EXERCISE. State, as a number alone, how many lines of the data contain the string "ideal".
━━━━━ AVAILABLE RECORDS ━━━━━
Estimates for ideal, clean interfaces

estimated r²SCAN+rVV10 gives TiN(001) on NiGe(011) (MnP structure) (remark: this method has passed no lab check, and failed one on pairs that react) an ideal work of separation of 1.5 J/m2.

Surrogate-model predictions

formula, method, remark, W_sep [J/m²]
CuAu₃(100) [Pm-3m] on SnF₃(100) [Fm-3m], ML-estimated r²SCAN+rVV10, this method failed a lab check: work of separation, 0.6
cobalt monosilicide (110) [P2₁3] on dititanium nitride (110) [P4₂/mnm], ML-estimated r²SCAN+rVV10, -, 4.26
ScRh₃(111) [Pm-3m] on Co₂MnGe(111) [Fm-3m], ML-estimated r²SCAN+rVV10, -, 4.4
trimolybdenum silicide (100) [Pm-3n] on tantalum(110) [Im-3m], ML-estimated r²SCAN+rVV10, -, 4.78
━━━━━
━━━━━ AVAILABLE RECORDS ━━━━━
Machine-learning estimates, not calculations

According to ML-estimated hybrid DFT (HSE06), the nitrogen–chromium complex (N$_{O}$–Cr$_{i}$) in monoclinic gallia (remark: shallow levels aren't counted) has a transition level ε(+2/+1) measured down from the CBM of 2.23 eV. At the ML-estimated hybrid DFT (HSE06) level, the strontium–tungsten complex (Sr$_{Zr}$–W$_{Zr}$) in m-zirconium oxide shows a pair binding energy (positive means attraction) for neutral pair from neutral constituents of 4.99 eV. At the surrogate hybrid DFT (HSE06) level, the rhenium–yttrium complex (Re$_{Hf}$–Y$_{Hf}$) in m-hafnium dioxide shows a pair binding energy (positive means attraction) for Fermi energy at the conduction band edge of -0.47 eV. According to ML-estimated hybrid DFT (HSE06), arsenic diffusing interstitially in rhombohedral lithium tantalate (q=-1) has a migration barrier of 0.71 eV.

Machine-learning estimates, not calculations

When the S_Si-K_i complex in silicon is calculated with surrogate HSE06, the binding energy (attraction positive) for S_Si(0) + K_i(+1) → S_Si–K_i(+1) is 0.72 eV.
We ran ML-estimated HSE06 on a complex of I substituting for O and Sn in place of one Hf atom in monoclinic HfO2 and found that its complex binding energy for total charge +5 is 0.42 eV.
━━━━━
━━━━━ AVAILABLE RECORDS ━━━━━
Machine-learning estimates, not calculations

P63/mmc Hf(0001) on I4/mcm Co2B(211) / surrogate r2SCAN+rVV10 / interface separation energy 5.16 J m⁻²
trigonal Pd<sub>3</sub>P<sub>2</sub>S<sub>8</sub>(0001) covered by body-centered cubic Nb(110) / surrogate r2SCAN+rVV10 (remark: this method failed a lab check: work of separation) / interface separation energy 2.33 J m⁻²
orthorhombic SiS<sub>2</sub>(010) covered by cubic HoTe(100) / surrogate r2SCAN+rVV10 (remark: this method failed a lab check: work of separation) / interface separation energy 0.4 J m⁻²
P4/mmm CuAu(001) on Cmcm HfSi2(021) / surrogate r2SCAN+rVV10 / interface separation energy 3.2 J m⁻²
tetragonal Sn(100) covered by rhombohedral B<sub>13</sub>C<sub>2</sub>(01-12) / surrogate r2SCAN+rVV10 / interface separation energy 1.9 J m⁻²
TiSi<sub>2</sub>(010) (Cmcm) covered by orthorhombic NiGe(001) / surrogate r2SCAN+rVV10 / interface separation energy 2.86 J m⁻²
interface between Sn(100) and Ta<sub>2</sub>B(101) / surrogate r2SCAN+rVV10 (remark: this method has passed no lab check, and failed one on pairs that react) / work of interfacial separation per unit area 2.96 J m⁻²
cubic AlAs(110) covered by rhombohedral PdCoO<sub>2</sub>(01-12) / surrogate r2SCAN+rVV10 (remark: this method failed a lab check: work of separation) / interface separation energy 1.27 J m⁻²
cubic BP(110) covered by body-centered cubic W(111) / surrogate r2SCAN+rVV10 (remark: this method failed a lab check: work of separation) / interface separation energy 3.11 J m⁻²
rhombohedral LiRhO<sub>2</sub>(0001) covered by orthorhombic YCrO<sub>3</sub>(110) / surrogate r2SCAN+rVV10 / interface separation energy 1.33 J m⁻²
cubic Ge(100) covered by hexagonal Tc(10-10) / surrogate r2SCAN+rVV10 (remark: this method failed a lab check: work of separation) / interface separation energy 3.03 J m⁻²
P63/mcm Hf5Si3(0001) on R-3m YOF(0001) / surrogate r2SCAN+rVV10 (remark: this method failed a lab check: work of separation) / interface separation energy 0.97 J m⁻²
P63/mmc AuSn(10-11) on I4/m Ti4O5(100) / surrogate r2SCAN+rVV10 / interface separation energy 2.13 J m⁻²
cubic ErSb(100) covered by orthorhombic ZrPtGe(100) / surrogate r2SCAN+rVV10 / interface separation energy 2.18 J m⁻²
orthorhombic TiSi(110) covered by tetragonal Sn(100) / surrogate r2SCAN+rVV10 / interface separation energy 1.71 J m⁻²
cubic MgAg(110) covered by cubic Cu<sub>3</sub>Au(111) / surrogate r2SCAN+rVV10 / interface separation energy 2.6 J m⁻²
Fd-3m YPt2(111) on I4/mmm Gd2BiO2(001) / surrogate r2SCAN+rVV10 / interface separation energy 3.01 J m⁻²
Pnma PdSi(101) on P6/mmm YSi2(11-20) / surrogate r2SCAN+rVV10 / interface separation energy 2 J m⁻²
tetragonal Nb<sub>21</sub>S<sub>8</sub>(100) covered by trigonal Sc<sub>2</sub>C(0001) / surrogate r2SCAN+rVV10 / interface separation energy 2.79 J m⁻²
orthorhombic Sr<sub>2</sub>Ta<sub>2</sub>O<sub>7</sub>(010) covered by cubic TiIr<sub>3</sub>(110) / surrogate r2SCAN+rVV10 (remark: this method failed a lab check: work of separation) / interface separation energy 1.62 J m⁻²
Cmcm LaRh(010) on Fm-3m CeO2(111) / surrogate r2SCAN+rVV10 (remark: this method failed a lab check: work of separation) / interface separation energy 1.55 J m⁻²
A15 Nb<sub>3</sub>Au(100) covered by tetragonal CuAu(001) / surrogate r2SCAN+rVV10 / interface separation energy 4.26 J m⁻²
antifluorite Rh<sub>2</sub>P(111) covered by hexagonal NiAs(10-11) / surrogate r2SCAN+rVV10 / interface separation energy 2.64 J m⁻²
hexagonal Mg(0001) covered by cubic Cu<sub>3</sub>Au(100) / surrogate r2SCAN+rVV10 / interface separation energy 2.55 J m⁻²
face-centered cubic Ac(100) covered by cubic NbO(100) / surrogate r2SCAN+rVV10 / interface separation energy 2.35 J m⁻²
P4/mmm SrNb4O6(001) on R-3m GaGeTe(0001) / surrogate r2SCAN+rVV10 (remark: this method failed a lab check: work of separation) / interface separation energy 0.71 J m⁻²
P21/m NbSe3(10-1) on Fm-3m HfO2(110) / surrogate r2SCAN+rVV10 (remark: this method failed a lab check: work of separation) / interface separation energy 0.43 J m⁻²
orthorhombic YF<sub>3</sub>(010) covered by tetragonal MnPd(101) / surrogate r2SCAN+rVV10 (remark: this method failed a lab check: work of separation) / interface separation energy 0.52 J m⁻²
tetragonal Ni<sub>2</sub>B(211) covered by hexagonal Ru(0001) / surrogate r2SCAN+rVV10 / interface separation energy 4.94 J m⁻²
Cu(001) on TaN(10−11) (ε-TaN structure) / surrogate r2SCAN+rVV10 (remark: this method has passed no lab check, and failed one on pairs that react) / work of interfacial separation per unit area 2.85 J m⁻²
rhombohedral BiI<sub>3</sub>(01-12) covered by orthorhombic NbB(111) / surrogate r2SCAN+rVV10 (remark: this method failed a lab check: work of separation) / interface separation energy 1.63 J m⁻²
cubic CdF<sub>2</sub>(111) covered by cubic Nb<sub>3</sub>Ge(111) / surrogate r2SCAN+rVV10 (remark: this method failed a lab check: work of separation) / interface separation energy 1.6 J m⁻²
━━━━━
ANSWER AREA. 2